▶ _Aim of the task_
Match the string "reaction" against each line below, and copy every line that matches.

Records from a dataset
——————

Calculated properties

1. gas-phase reaction SeMe(OtBu) → SeMe + OtBu: ωB97M-V//PBE0-D3(BJ) (remark: not checked against measurements) bond dissociation enthalpy at 298 K 221.2 kJ/mol, reaction Gibbs energy, ΔrG, at T = 298 K and p = 1 bar 171 kJ/mol, reaction Gibbs energy, ΔrG, at T = 500 K and p = 1 bar 136 kJ/mol, reaction Gibbs energy, ΔrG, at T = 700 K and p = 1 bar 101 kJ/mol
2. 4H-carborundum, O_{C}–V_{Si} pair, 4H polytype, charge +1, spin 3/2, on the hexagonal site of C and the quasi-cubic site of Si, about Cs symmetry, nucleus: C with 4 Si at 1.86 to 1.95 Å, 3.12 Å from the atom with the most spin: HSE (remark: a state with opposed spins is lower; not HSE06's ground state) smallest-magnitude principal value of the ¹³C hyperfine tensor 9.47 MHz, principal ¹³C hyperfine coupling constant of intermediate magnitude 11.8 MHz, largest-magnitude principal value of the ¹³C hyperfine tensor 12.4 MHz, core-polarization correction to the ¹³C Fermi-contact hyperfine coupling -1.53 MHz
3. oxygen vacancy complexed with 2 H in the vicinity of the interface of amorphous Al₂O₃ with bixbyite-type In₂O₃(001), a-Al₂O₃ side of interface 1, d = 0.1 Å: HISS (remark: one site in one model; includes a wider rearrangement of the stack; the passivant doesn't stay bonded at the defect; the defect moves or rebonds away from this site; an unsure charge correction; not checked against measurements) binding energy (positive if bound) relative to 2 free H atoms (Fermi level at the CBM of bixbyite In2O3) 4.79 eV
4. AlCl3 adsorbed on bare monoclinic HfO2(-111), coverage 0.76 per nm², intact: ωB97M-V//r2SCAN+rVV10 (remark: not checked against measurements; counts from the monomer, though the vapour can be largely dimers) electronic adsorption energy ΔE_ads, exothermic negative -3.70 eV
5. the gas-phase dissociative ionization e⁻ + Si(OH)2(OEt) → Si(OH)2 + OEt⁺ (rearranged) + 2 e⁻: r2SCAN-D4//ωB97X-D3(BJ) (remark: not checked against measurements) thermodynamic energy threshold E_thr at 0 K 9.35 eV
6. rhenium cluster (n = 5) on a monolayer WSe₂ support, most stable three-dimensional or standing geometry: r2SCAN+rVV10 minimum Re-Re interatomic distance in the cluster 2.27 angstrom, shortest distance to a surface Se atom 2.41 angstrom, Q_Bader of the cluster 0.61 e, net Hirshfeld spin moment of the cluster 0.7 μB, E_adh (vs. isolated cluster at its as-adsorbed geometry, positive if bound) 4.05 eV
7. amorphous In-Ga-Zn oxide (In:Ga:Zn = 1:3:2), O atom (bonded to 1 In, 1 Ga and 1 Zn; 3.36 Å from the defect) at an O vacancy (charge +2; the missing O was bonded to 2 In and 1 Ga; nearest metals Ga at 2.0 Å, Ga at 2.4 Å, In at 2.4 Å, In at 3.0 Å and Ga at 3.0 Å): LAK on r2SCAN geometries (remark: such values missed their lab check; a learned potential made the glass; includes a lasting rearrangement of the glass) C_Q (e²qQ/h) of ¹⁷O 5.38 MHz
8. rutile TiO₂ supercell (16 formula units) with 1 Ta substituting for Ti and 1 N for O, stress-free Cm structure, most stable atomic arrangement found: DD-PBE0 on r2SCAN+rVV10 geometries (remark: not checked against measurements) calculated band gap Eg 2.83 eV
9. atomic F adsorbed on fluorinated bixbyite In2O3(111), with 10.1 F per nm², coverage 0.56 per nm²: r2SCAN+rVV10 (remark: the gap nearly closes, so it's sensitive to the cell and method; one of several forms of this termination; a bond of the surface opens) surface distortion energy 2.49 eV, interaction energy of adsorbate and substrate frozen in their adsorbed geometries -4.37 eV, change in nonlocal dispersion energy on adsorption -0.08 eV, ZPE change on adsorption 0.05 eV, highest harmonic wavenumber of the adsorbate 447 1/cm
10. gaseous NbMe5⁺, doublet, cation of: pentamethylniobium: ωB97X-D3(BJ) shortest distance from the central niobium atom to a ligand carbon atom 2.079 angstrom, longest Nb(center)–C(ligand) distance 2.863 angstrom, smallest C–Nb–C bond angle 77 °, maximum bond angle θ(C-Nb-C) 180 °
11. gas-phase reaction Nb(OMe)5 → Nb(OMe)4 + OMe: ωB97M(2)//PBE0-D3(BJ) (remark: not checked against measurements) bond dissociation enthalpy at 298 K 385.4 kJ/mol
12. amorphous Si₃N₄ with surface densities of 4.3 NH₂ and 4.3 NH per nm², MoCl5 adsorbed on a full inhibitor layer of benzotriazole (bound by benzotriazole + NH2* → C6H4N3* + NH3; 3.4 per nm²), 1.16 nm² periodic slab model: r2SCAN+rVV10 (remark: not checked against measurements; one patch of a glass that a learned potential made; the slab has a lower form) energy change on adsorption of the intact molecule (negative if bound) -0.72 eV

——————

▶ _Written answer_
1. gas-phase reaction SeMe(OtBu) → SeMe + OtBu: ωB97M-V//PBE0-D3(BJ) (remark: not checked against measurements) bond dissociation enthalpy at 298 K 221.2 kJ/mol, reaction Gibbs energy, ΔrG, at T = 298 K and p = 1 bar 171 kJ/mol, reaction Gibbs energy, ΔrG, at T = 500 K and p = 1 bar 136 kJ/mol, reaction Gibbs energy, ΔrG, at T = 700 K and p = 1 bar 101 kJ/mol
11. gas-phase reaction Nb(OMe)5 → Nb(OMe)4 + OMe: ωB97M(2)//PBE0-D3(BJ) (remark: not checked against measurements) bond dissociation enthalpy at 298 K 385.4 kJ/mol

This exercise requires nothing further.